What the task asks ▸
Look below for the line containing "Answer: calculated min. direct gap 0.73"; from there through the line containing "Task: estimate the DFT-r2SCAN result for Ca2Mo3O8", both lines included, please set down each line exactly and nothing else.

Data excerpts
****************************************
Q: What does r²SCAN+U+V (U and V by linear response) give for MnSiN2 (P4_12_12) (element: Mn)?
A: The maximum local magnetic moment (r2SCAN+U+V) is 4.11 Bohr magnetons.

Task: estimate the DFT-PBE result for BaEu2Au2As2 (Immm).
Answer: site magnetic moment (max.) 6.72 Bohr magnetons, volume magnetization μ_0M 0.84 T, Fermi-level spin polarization magnitude 88 % and energy change from FM to the most stable non-FM ordering 3 meV per magnetic atom

Q: What does r²SCAN+rVV10 give for Ba2Cu2USe5 (C2/m)?
A: The site magnetic moment (max.) is 2.03 Bohr magnetons and the volume magnetization μ_0M is 0.09 T.

Q: What does DFT-PBE give for Ce3PbB (Pm-3m)?
A: The magnetic moment per atom is 0.47 μB per atom.

Q: What does PBEsol+DMFT at 600 K, paramagnetic give for LiCoBO3 (P-1) (double counting: following, kelvin: 600)?
A: The DMFT band gap in the paramagnetic phase is 5.0 eV, the largest long-lived local moment along one axis in paramagnetic DMFT is 2.9 Bohr magnetons and the highest DMFT-calculated instantaneous local moment along the quantization axis is 2.89 Bohr magnetons.

Task: estimate the DFT-r2SCAN result for NiAs-type BaO.
Answer: magnetic moment per atom 0.00 μB per atom

Task: estimate the DFT-HSE06 result for β-BaCu2S2.
Answer: calculated VBM–CBM gap 1.49 eV
As measured, BaCu2S2 (α, Pnma) has a band gap of 2.3 eV.

Task: estimate the DFT-r2SCAN result for Zr2N (P-3m1).
Answer: density ρ 6.65 g cm⁻³, signed distance to the hull of all other phases (positive above) 38 meV per atom, cohesion energy 6.73 eV atom⁻¹ and density of states at the Fermi level 0.63 per eV per atom

Task: estimate the r²SCAN+U result for NaCoVSiO6 (C2) (remark: the magnetic order is undecided).
Answer: site magnetic moment (max.) 2.60 Bohr magnetons, volume magnetization μ_0M 0.30 T and energy change from FM to the most stable non-FM ordering 0.0 meV per magnetic atom

Task: estimate the DFT-PBE result for CaYSc2O5 (Cmcm).
Answer: formation enthalpy -3.21 eV atom⁻¹

Task: estimate the DFT-r2SCAN result for CuAlF5 (P2/m).
Answer: site magnetic moment (max.) 0.74 Bohr magnetons, volume magnetization μ_0M 0.00 T and energy change from FM to the most stable non-FM ordering -80.4 meV per magnetic atom

Q: What does DFT-r2SCAN give for MnCN2 (Pnnm)?
A: The signed distance to the hull of all other phases (positive above) is 56 meV per atom.

Q: What does r²SCAN+rVV10 with independent particles and HSE06's gap, where absorption reaches 1 per μm give for RbLaTe4 (P4/nbm) (gap: HSE06, wavelength: 589, thickness: 500) (remark: by direct transitions alone, 0.91 eV above the indirect gap)?
A: The photon energy at α = 1 × 10⁴ cm⁻¹ is 1.91 eV.

Task: estimate the DFT-r2SCAN result for SrSnN2 (Pna2_1).
Answer: atomic volume 17.6 A^3/atom

Q: What does DFT-r2SCAN give for Cs3LiPb4 (R3m)?
A: The magnetic moment per atom is 0.00 μB per atom.

Task: estimate the DFT-HSE06 result for CsNaGeF6 (F-43m).
Answer: calculated min. direct gap 8.40 eV

Q: What does DFT-r2SCAN give for TiMn2Pt3Sb3 (Cc)?
A: The site magnetic moment (max.) is 4.24 Bohr magnetons, the volume magnetization μ_0M is 0.58 T, the Fermi-level spin polarization magnitude is 100 % and the energy change from FM to the most stable non-FM ordering is 45 meV per magnetic atom.

Task: estimate the DFT-PBE result for Ni6AlSe2 (I-4m2).
Answer: modulus of elasticity in shear 40 GPa and tensile modulus 109 GPa

Task: estimate the r²SCAN+rVV10 result for Cs2K3AgAs2 (R-3m).
Answer: magnetic moment per atom 0.00 μB per atom

Q: What does DFT-r2SCAN give for Ti2Nb4HgZn (Pmmm)?
A: The density ρ is 8.73 g cm⁻³, the signed distance to the hull of all other phases (positive above) is 84 meV per atom, the cohesion energy is 4.64 eV atom⁻¹ and the density of states at the Fermi level is 1.28 per eV per atom.

Task: estimate the DFT-r2SCAN result for MgV2H7 (I4/mmm) (no spin).
Answer: atomic volume 6.1 A^3/atom

Task: estimate the DFT-r2SCAN result for CaMnGe2O6 (C2/c).
Answer: calculated min. direct gap 1.54 eV

Q: What does DFT-r2SCAN give for oP10-CrB4?
A: The density ρ is 4.34 g cm⁻³, the signed distance to the hull of all other phases (positive above) is -61 meV per atom, the cohesion energy is 5.92 eV atom⁻¹ and the density of states at the Fermi level is 0.07 per eV per atom.
As measured, it has a density of 4.25 g/cm³ (theoretical density).

Task: estimate the r²SCAN linear response, mean field result for alpha-MnSe (Fm-3m) (transition: Néel).
Answer: linear-response MFA antiferromagnetic transition temperature T_N 186 K

Q: What does DFT-r2SCAN give for CsMnO4 (I4_1/amd)?
A: The magnetic moment per atom is 0.00 μB per atom.

Q: What does r²SCAN+D4 give for Ag2PSe3 (P-1)?
A: The density ρ is 5.75 g cm⁻³ and the signed distance to the hull of all other phases (positive above) is 37 meV per atom.

Q: What does r²SCAN+U give for Mn5H2F8 (P4_2/mnm)?
A: The formation enthalpy is -2.33 eV atom⁻¹.

Task: estimate the DFT-r2SCAN result for Mg2Zr7Pt (P4mm).
Answer: density ρ 6.59 g cm⁻³, cohesion energy 5.10 eV atom⁻¹ and density of states at the Fermi level 0.825 per eV per atom

Q: What does DFT-r2SCAN give for KRhF6 (R-3)?
A: The density ρ is 3.71 g cm⁻³, the signed distance to the hull of all other phases (positive above) is -61 meV per atom and the cohesion energy is 3.51 eV atom⁻¹.

Task: estimate the HSEsol result for Na2AuP (Cmcm).
Answer: calculated min. direct gap 0.73 eV and density ρ 5.39 g cm⁻³

Task: estimate the DFT-r2SCAN result for Ca2Mo3O8 (R3m).
Answer: Raman shift of the strongest line above 50 cm⁻¹ 447 1/cm, Raman scattering efficiency of the strongest peak above 50 cm⁻¹ 1366.2 10⁻⁹ per cm and steradian, Raman efficiency summed over all non-longitudinal modes above 50 cm⁻¹ 7202.6 10⁻⁹ per cm and steradian, contribution of the strongest Raman mode to the total peak area above 50 cm⁻¹ (without longitudinal optical modes) 19 % and maximum zone-center phonon frequency without the nonanalytic correction 749 1/cm

Q: What does DFT-PBE give for Ho3IO8 (R-3m) (remark: 4f moments left out)?
A: The magnetic moment per atom is 0.00 μB per atom.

Calculated properties

Calculations on Nb2TiAs (No. 82) with SevenNet-l3i5 (machine-learned potential) yield a second-order elastic constant C44 of 40.97 GPa, a ν_H of 0.368, a polycrystalline longitudinal elastic wave velocity v_l of 5.237 km s⁻¹, a transverse elastic wave velocity in the polycrystal of 2.393 km s⁻¹ and a Debye temperature Θ_D from the average sound velocity of 310.3 K.
Calculations on BiZnSrSb (No. 139) with PET-OMat-S (machine-learned potential) yield a second-order elastic constant C44 of 19.43 GPa, a ν_H of 0.282, a polycrystalline longitudinal elastic wave velocity v_l of 3.037 km s⁻¹, a transverse elastic wave velocity in the polycrystal of 1.672 km s⁻¹ and a Debye temperature Θ_D from the average sound velocity of 180.2 K.
Calculations on HgCd4SeTe4 (No. 82) with PET-OMat-S+D3(BJ) (machine-learned potential) yield a second-order elastic constant C44 of 18.69 GPa, a ν_H of 0.362, a polycrystalline longitudinal elastic wave velocity v_l of 3.068 km s⁻¹, a transverse elastic wave velocity in the polycrystal of 1.426 km s⁻¹ and a Debye temperature Θ_D from the average sound velocity of 148.3 K.
With SevenNet-0 (machine-learned potential), we obtain for Ni4Co (No. 166) a second-order elastic constant C44 of 61.23 GPa, a ν_H of 0.342, a polycrystalline longitudinal elastic wave velocity v_l of 5.737 km s⁻¹, a transverse elastic wave velocity in the polycrystal of 2.814 km s⁻¹ and a Debye temperature Θ_D from the average sound velocity of 424.9 K.
Calculations on RuNb8 (No. 139) with PET-OMat-S (machine-learned potential) yield a second-order elastic constant C44 of 24.83 GPa, a highest Gamma-point phonon wavenumber of the calculated cell of 216.7 1/cm, a ν_H of 0.405, a polycrystalline longitudinal elastic wave velocity v_l of 5.202 km s⁻¹, a transverse elastic wave velocity in the polycrystal of 2.077 km s⁻¹ and a Debye temperature Θ_D from the average sound velocity of 268.5 K.
Calculations on Ru7Rh2Ni (P3m1) with PET-OMat-S (machine-learned potential) yield a second-order elastic constant C44 of 113.6 GPa and a ν_H of 0.277.
With GGA-PBEsol, we obtain for NbTa2TiC4 (No. 123) a second-order elastic constant C44 of 184.6 GPa, a ν_H of 0.217, a polycrystalline longitudinal elastic wave velocity v_l of 7.618 km s⁻¹, a transverse elastic wave velocity in the polycrystal of 4.577 km s⁻¹ and a Debye temperature Θ_D from the average sound velocity of 683.4 K.
Calculations on InCdAsS (No. 160) with PET-MAD-S 1.6+D3(BJ) (machine-learned potential) yield a second-order elastic constant C44 of 17.07 GPa, a ν_H of 0.349, a polycrystalline longitudinal elastic wave velocity v_l of 4.042 km s⁻¹, a transverse elastic wave velocity in the polycrystal of 1.945 km s⁻¹ and a Debye temperature Θ_D from the average sound velocity of 218.1 K.
With MACE-MPA-0 (machine-learned potential), we obtain for Ir3TaSi2 (No. 123) a second-order elastic constant C44 of 67.41 GPa, a ν_H of 0.373, a polycrystalline longitudinal elastic wave velocity v_l of 5.189 km s⁻¹, a transverse elastic wave velocity in the polycrystal of 2.335 km s⁻¹ and a Debye temperature Θ_D from the average sound velocity of 325.3 K.
Calculations on ZnPd2Ti (No. 139) with HSE yield a second-order elastic constant C44 of 87.04 GPa and a ν_H of 0.331.
Calculations on Pd2Fe3 (No. 123) with PET-OMat-S (machine-learned potential) yield a second-order elastic constant C44 of 85.64 GPa and a ν_H of 0.324.
With GGA-PBEsol, we obtain for Ga2MgSe4 (No. 111) a second-order elastic constant C44 of 21.99 GPa, a ν_H of 0.292, a polycrystalline longitudinal elastic wave velocity v_l of 3.816 km s⁻¹, a transverse elastic wave velocity in the polycrystal of 2.069 km s⁻¹ and a Debye temperature Θ_D from the average sound velocity of 235.6 K.
With SevenNet-0 (machine-learned potential), we obtain for PtNi2Cu3 (P-6m2) a second-order elastic constant C44 of 38.50 GPa, a ν_H of 0.382, a polycrystalline longitudinal elastic wave velocity v_l of 4.519 km s⁻¹, a transverse elastic wave velocity in the polycrystal of 1.975 km s⁻¹ and a Debye temperature Θ_D from the average sound velocity of 287.8 K.
Calculations on AlMo2Ti2C3 (No. 156) with SevenNet-0 (machine-learned potential) yield a second-order elastic constant C44 of 66.74 GPa and a ν_H of 0.332.
With PET-OMat-S (machine-learned potential), we obtain for La8Ge3Se5 (No. 166) a second-order elastic constant C44 of 47.01 GPa, a ν_H of 0.269, a polycrystalline longitudinal elastic wave velocity v_l of 4.150 km s⁻¹, a transverse elastic wave velocity in the polycrystal of 2.334 km s⁻¹ and a Debye temperature Θ_D from the average sound velocity of 249.8 K.
Calculations on VCaB4 (No. 191) with PET-MAD-S 1.6 (machine-learned potential) yield a second-order elastic constant C44 of 164.5 GPa, a ν_H of 0.107, a polycrystalline longitudinal elastic wave velocity v_l of 10.40 km s⁻¹, a transverse elastic wave velocity in the polycrystal of 6.898 km s⁻¹ and a Debye temperature Θ_D from the average sound velocity of 1055 K.
With PET-OMat-S (machine-learned potential), we obtain for IrZr6Sb2 (No. 189) a second-order elastic constant C44 of 61.52 GPa and a ν_H of 0.302.
With PET-OMat-S+D3(BJ) (machine-learned potential), we obtain for Cd4AsSe2I (No. 121) a second-order elastic constant C44 of 15.00 GPa, a ν_H of 0.373, a polycrystalline longitudinal elastic wave velocity v_l of 3.173 km s⁻¹, a transverse elastic wave velocity in the polycrystal of 1.429 km s⁻¹ and a Debye temperature Θ_D from the average sound velocity of 152.8 K.
Calculations on B4P2AsSb (No. 160) with PET-OMat-S (machine-learned potential) yield a second-order elastic constant C44 of 102.1 GPa, a ν_H of 0.165, a H_V (empirical estimate) of 16.88 GPa, a polycrystalline longitudinal elastic wave velocity v_l of 7.873 km s⁻¹, a transverse elastic wave velocity in the polycrystal of 4.986 km s⁻¹ and a Debye temperature Θ_D from the average sound velocity of 678.6 K.
Calculations on CdZr2Mg2 (No. 139) with MACE-MPA-0 (machine-learned potential) yield a second-order elastic constant C44 of 60.37 GPa, a ν_H of 0.301, a polycrystalline longitudinal elastic wave velocity v_l of 4.366 km s⁻¹, a transverse elastic wave velocity in the polycrystal of 2.329 km s⁻¹ and a Debye temperature Θ_D from the average sound velocity of 277.0 K.
With MACE-MPA-0 (machine-learned potential), we obtain for MoTaN (No. 160) a second-order elastic constant C44 of 28.45 GPa, a ν_H of 0.405, a polycrystalline longitudinal elastic wave velocity v_l of 5.017 km s⁻¹, a transverse elastic wave velocity in the polycrystal of 2.008 km s⁻¹ and a Debye temperature Θ_D from the average sound velocity of 290.0 K.
With PET-OMat-S (machine-learned potential), we obtain for Fe4CoPd2Ni (P4mm) a second-order elastic constant C44 of 98.90 GPa, a ν_H of 0.298, a polycrystalline longitudinal elastic wave velocity v_l of 5.050 km s⁻¹, a transverse elastic wave velocity in the polycrystal of 2.711 km s⁻¹ and a Debye temperature Θ_D from the average sound velocity of 387.2 K.
Calculations on Ba3SiGe2O9 (No. 166) with rigid-ion Morse (force field) yield a second-order elastic constant C44 of 54.82 GPa, a highest Gamma-point phonon wavenumber of the calculated cell of 896.2 1/cm, an energy relative to the composition-weighted average of BaSiO3 and BaGeO3 in their R-3m forms of -22.11 meV atom⁻¹, a ν_H of 0.274, a polycrystalline longitudinal elastic wave velocity v_l of 6.067 km s⁻¹ and a transverse elastic wave velocity in the polycrystal of 3.384 km s⁻¹.
Calculations on GaPtZr4 (No. 124) with PET-OMat-S (machine-learned potential) yield a second-order elastic constant C44 of 48.80 GPa, a ν_H of 0.352, a polycrystalline longitudinal elastic wave velocity v_l of 4.331 km s⁻¹, a transverse elastic wave velocity in the polycrystal of 2.069 km s⁻¹ and a Debye temperature Θ_D from the average sound velocity of 253.2 K.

DFT results

SrLaTi2O6 (space group I-42m), neutral La-on-Ti antisite, 40-atom cell
functional: PBEsol
electronic DOS in a window of about ±0.4 eV centered on the Fermi energy: 0.225 states/eV per atom

Ni6Zn8Ga (space group R-3), (0001) surface, 9.7 Å film
functional: PBEsol
WF: 4.2 eV

Ge₁₁Si (space group P31m), neutral Ge vacancy (VGe) (site 2 of 5), supercell of 72 atoms, under germanium-rich conditions
functional: optB88-vdW
remark: doubtful: it includes the strain energy of another functional's geometry
formation enthalpy: 1.4 eV

Ta₂W₅ (space group R3̄m), Mo-for-W substitution (MoW) (next to 4 Ta and 4 W), sublattice concentration 1/20
functional: PET-OMat-S (machine-learned potential)
ΔE_sub: -0.1 eV

AuCuIn4 (space group P4/mmm)
functional: MACE-MPA-0 (machine-learned potential)
Voigt–Reuss–Hill shear modulus: 18.46 GPa
isotropic Young's modulus in the Voigt–Reuss–Hill (VRH) scheme: 49.83 GPa
C11: 79.41 GPa
C12: 41.54 GPa
C13: 43.86 GPa
C33: 79.94 GPa

ordered Mg₂Sc₃Hf₀.₅Zr₀.₅ (space group I4/mmm)
functional: r2SCAN
bulk modulus B: 57 GPa

scheelite-type RbO₄I(001), slab thickness = 9.7 Å
functional: MVS
ionization potential: 8.3 eV

TiBi (space group P4/nmm), sheet, 3 monolayers
functional: r2SCAN+D3(BJ)
electronic DOS in a window of about ±0.2 eV centered on the Fermi energy: 0.692 states/eV per atom

La₃Ag₃Zn₈ (space group C2/m), neutral Ag vacancy (VAg) (next to 4 Ag and 4 Zn), periodic cell with 28 atoms
functional: r2SCAN
average outward relaxation of the first-neighbor shell around the defect: -0.009 Å
maximum displacement of a host atom from its unrelaxed position: 0.067 Å

TiV₃O₆ (space group R3m)
functional: HSE06
electronic DOS in a window of about ±0.4 eV centered on the Fermi energy: 0.322 states/eV per atom

Ru₂Al₃ (space group I4/mmm)
functional: r2SCAN
electronic DOS in a window of about ±0.4 eV centered on the Fermi energy: 0.287 states/eV per atom

Ti₂Ru₃Ga(101) (space group P4/mmm), slab thickness = 11.5 Å
functional: optPBE-vdW
electronic DOS in a window of about ±0.2 eV centered on the Fermi energy: 0.509 states/eV per atom

CaPd₄In₂Sn (space group R3̄m), neutral antisite In on the Pd sublattice (InPd) (14-fold site), 32-atom cell, μ_i = μ_i(pure element)
functional: r2SCAN
remark: doubtful
formation enthalpy: 1.9 eV

Sn₅Ge₃Si₄ (space group P3m1), neutral Sn vacancy (VSn) (site 5 of 5), periodic cell with 36 atoms
functional: r2SCAN
maximum displacement of a host atom from its unrelaxed position: 2.567 Å

Ta3NbV2C3 (space group Cm), neutral Ta vacancy (site 3 of 3), 27-atom cell, from the pure elements
functional: r2SCAN+SOC
remark: doubtful: it includes the strain energy of another functional's geometry
formation enthalpy: 5.0 eV

MgScZr₂(110) (space group P4mm), slab thickness = 6.7 Å
functional: HSE03
electronic DOS in a window of about ±0.2 eV centered on the Fermi energy: 1.126 states/eV per atom

NiSiP₂(112̄0) (space group P3m1), slab thickness = 6.9 Å
functional: r2SCAN+rVV10
WF: 5.4 eV

UBiTe (space group P4/nmm), neutral antisite U on the Bi sublattice (UBi), periodic cell with 24 atoms
functional: PBEsol
electronic DOS in a window of about ±0.4 eV centered on the Fermi energy: 2.256 states/eV per atom
near-E_F spin polarization: 70.45 %
total magnetization of the cell: 18.86 Bohr magnetons
maximum local spin moment: 2.438 Bohr magnetons

La₂Pt₂Ga₃Ge₃ (space group C2)
functional: LDA
remark: doubtful: it includes the strain energy of another functional's geometry
formation energy: -0.8 eV atom⁻¹

Ba₂CuO₃ (space group Immm), Pd-for-Cu substitution (PdCu), sublattice concentration 1/5
functional: HSE06
electronic DOS in a window of about ±0.4 eV centered on the Fermi energy: 0.051 states/eV per atom

Sr₂Cu₃O₅ (space group Cmmm), In-for-Cu substitution (InCu) (site 1 of 2), sublattice concentration 1/12
functional: GAM
electronic DOS in a window of about ±0.4 eV centered on the Fermi energy: 0.222 states/eV per atom

SnGe₁₃ (space group Imm2), neutral Ge vacancy (VGe) (site 2 of 7), periodic cell with 28 atoms
functional: BEEF-vdW
electronic DOS in a window of about ±0.4 eV centered on the Fermi energy: 0.172 states/eV per atom

ordered Si₀.₅Ge₀.₅(001) (space group C2/m), 6.7 Å thick hydrogen-passivated film
functional: LDA
remark: doubtful: the cell's symmetry or starting geometry may have kept it from a lower structure
calculated lowest direct bandgap: 1.627 eV

AgCu₉ (space group P4/m), neutral Cu vacancy (VCu) (next to 12 Cu), periodic cell with 30 atoms
functional: HSE06
electronic DOS in a window of about ±0.4 eV centered on the Fermi energy: 0.229 states/eV per atom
****************************************
Finished exercise ▸
Answer: calculated min. direct gap 0.73 eV and density ρ 5.39 g cm⁻³

Task: estimate the DFT-r2SCAN result for Ca2Mo3O8 (R3m).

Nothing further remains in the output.